### Task to complete:
In the entries that follow, find the line containing "ionization potential: 5.1 eV"; from there, copy every line exactly through the line containing "ionization potential: 2.0 eV".

### Records provided:
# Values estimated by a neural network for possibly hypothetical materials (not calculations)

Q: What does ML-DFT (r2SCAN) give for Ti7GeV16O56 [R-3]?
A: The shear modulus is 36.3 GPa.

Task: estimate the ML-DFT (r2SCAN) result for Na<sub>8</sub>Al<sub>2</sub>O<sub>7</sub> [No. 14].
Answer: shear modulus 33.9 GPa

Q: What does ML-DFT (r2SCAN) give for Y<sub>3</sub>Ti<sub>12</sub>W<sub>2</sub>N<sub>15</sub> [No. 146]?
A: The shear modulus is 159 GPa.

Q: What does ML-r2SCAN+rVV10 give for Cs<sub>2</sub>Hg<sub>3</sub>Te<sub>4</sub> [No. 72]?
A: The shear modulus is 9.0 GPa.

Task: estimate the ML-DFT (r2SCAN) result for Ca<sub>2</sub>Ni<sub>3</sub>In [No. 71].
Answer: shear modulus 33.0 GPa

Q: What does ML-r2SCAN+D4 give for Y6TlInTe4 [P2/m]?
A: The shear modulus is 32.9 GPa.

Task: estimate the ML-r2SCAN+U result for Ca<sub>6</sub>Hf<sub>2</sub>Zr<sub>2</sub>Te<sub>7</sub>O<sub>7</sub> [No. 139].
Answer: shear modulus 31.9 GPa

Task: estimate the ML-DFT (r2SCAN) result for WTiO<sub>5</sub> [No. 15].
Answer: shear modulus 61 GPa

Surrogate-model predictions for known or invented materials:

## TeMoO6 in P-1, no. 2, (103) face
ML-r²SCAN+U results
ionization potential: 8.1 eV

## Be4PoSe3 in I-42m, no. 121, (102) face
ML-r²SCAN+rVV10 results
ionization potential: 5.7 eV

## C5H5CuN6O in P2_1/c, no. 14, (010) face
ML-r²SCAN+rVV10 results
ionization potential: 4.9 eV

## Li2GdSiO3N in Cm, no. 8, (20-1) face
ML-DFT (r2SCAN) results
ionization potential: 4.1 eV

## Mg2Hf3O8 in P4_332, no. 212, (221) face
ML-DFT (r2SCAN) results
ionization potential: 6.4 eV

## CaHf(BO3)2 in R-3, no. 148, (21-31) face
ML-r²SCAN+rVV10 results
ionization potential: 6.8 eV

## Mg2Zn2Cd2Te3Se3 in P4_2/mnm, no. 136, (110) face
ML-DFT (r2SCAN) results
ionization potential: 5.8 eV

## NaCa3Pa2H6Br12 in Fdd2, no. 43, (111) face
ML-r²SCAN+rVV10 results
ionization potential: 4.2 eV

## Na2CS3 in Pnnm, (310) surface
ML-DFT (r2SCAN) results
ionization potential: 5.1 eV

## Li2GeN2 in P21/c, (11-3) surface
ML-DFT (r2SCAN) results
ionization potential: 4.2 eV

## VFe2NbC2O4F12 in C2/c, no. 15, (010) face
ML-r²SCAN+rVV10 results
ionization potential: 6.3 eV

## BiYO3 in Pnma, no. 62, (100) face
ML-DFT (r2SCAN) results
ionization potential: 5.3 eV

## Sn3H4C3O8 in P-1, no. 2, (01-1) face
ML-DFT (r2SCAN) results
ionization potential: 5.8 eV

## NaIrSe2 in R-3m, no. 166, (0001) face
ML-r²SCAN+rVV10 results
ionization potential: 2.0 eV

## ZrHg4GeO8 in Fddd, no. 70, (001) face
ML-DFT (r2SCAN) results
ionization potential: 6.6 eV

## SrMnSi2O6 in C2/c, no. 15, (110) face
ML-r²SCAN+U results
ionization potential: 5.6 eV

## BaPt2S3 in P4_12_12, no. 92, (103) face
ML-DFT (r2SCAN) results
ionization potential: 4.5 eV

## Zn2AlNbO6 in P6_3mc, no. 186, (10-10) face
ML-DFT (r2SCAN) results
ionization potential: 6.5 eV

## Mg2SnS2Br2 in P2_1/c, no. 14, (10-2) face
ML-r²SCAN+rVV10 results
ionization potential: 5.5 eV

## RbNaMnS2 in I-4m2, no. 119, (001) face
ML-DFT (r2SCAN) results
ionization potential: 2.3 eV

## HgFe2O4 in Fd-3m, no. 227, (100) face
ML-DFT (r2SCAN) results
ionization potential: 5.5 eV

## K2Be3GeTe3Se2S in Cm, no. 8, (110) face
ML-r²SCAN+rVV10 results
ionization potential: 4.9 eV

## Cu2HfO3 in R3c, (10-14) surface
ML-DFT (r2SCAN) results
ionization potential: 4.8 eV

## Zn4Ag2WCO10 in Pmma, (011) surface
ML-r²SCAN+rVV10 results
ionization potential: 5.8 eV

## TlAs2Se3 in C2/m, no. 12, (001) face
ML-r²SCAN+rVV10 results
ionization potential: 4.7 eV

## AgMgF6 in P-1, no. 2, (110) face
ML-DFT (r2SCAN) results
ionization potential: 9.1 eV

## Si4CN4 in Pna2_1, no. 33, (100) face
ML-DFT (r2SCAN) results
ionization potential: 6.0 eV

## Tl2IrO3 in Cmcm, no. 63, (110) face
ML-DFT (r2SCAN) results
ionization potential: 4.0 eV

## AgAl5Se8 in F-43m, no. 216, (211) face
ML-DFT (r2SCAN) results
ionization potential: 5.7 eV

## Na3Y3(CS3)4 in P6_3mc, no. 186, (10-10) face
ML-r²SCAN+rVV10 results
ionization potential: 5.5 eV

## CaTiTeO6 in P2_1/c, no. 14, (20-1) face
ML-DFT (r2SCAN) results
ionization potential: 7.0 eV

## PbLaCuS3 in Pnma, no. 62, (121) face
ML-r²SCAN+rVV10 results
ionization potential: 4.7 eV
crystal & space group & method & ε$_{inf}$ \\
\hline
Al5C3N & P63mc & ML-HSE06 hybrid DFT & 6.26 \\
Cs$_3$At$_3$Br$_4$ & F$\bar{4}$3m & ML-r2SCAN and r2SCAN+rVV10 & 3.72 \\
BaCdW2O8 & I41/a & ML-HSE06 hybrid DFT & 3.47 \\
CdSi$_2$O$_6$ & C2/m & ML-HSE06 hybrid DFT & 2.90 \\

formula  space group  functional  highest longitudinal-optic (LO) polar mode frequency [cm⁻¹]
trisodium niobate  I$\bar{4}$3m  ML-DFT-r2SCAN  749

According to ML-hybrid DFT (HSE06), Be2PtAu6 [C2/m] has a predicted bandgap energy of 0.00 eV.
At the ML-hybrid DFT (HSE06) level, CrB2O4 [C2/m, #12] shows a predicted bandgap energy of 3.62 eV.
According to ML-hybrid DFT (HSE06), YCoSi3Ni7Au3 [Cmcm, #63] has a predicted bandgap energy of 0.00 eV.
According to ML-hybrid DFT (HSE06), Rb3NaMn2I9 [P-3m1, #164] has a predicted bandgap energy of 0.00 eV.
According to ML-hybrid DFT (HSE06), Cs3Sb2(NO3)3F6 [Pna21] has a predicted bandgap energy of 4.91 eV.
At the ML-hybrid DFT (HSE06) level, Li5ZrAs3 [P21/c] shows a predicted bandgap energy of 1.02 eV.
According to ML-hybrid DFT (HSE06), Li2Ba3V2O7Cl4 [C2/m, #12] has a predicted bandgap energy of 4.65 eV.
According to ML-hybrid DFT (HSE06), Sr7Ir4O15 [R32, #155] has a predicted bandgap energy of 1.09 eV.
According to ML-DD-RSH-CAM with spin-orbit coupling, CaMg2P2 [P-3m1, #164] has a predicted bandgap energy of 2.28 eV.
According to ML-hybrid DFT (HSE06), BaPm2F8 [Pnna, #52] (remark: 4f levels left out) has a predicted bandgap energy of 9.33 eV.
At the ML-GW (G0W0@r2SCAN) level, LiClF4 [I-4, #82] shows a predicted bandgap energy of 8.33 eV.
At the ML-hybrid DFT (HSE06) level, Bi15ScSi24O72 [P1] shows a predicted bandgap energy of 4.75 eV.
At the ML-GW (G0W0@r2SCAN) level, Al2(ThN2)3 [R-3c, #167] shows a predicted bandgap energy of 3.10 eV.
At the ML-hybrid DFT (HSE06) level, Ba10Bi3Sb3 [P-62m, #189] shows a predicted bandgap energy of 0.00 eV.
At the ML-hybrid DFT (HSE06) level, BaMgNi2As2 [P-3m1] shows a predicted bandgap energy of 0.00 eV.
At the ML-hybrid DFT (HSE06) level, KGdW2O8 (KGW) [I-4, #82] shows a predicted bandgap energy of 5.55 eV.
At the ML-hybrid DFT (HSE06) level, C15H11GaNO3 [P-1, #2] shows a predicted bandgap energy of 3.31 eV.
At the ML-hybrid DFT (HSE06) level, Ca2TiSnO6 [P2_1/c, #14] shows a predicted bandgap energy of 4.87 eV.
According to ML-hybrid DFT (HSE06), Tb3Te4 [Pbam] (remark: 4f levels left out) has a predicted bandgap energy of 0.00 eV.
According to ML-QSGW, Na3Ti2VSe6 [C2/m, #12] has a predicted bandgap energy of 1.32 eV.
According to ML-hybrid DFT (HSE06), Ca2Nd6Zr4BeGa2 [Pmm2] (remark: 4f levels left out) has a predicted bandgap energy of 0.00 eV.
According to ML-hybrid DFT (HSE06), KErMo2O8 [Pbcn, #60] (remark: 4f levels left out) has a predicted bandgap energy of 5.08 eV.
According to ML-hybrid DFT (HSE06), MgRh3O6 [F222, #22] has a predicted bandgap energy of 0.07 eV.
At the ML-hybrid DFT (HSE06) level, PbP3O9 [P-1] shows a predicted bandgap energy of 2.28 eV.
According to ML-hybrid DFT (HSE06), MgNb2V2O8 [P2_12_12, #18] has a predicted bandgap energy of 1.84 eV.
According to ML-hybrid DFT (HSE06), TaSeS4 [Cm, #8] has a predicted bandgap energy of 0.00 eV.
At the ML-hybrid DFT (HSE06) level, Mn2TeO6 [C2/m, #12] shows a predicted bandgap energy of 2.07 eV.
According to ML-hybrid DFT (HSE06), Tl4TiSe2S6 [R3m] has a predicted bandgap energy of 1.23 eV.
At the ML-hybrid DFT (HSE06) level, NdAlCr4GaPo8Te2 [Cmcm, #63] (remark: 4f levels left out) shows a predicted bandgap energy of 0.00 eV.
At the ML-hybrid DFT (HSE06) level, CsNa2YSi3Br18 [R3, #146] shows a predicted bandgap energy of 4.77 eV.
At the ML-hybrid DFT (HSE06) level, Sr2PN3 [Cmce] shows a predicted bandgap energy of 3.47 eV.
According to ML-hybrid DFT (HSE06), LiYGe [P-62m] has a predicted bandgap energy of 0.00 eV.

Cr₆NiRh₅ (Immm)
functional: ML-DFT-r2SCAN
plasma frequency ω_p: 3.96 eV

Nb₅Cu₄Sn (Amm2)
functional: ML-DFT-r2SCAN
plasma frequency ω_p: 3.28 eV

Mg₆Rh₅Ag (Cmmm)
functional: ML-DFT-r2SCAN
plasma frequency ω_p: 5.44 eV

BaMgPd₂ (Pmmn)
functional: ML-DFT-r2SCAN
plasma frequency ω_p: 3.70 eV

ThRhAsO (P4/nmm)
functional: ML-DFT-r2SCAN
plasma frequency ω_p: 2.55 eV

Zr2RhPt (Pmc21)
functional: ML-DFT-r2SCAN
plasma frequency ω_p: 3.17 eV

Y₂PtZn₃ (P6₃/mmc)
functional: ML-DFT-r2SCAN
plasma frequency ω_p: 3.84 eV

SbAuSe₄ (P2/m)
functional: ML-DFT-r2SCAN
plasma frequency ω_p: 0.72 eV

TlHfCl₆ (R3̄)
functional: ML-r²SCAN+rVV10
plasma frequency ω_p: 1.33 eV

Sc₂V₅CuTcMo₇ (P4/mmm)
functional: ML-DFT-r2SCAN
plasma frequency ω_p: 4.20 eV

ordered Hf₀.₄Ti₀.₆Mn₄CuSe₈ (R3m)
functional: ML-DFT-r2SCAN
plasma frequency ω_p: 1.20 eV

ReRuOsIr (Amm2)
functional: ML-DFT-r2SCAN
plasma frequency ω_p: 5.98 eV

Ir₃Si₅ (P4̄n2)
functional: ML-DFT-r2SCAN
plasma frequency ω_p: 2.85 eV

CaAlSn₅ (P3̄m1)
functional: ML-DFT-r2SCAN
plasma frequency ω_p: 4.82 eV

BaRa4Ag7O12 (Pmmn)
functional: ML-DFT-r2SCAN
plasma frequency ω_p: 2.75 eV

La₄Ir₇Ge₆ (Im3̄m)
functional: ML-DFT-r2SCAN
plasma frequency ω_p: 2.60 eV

### Result of this exercise:
ionization potential: 5.1 eV

## Li2GeN2 in P21/c, (11-3) surface
ML-DFT (r2SCAN) results
ionization potential: 4.2 eV

## VFe2NbC2O4F12 in C2/c, no. 15, (010) face
ML-r²SCAN+rVV10 results
ionization potential: 6.3 eV

## BiYO3 in Pnma, no. 62, (100) face
ML-DFT (r2SCAN) results
ionization potential: 5.3 eV

## Sn3H4C3O8 in P-1, no. 2, (01-1) face
ML-DFT (r2SCAN) results
ionization potential: 5.8 eV

## NaIrSe2 in R-3m, no. 166, (0001) face
ML-r²SCAN+rVV10 results
ionization potential: 2.0 eV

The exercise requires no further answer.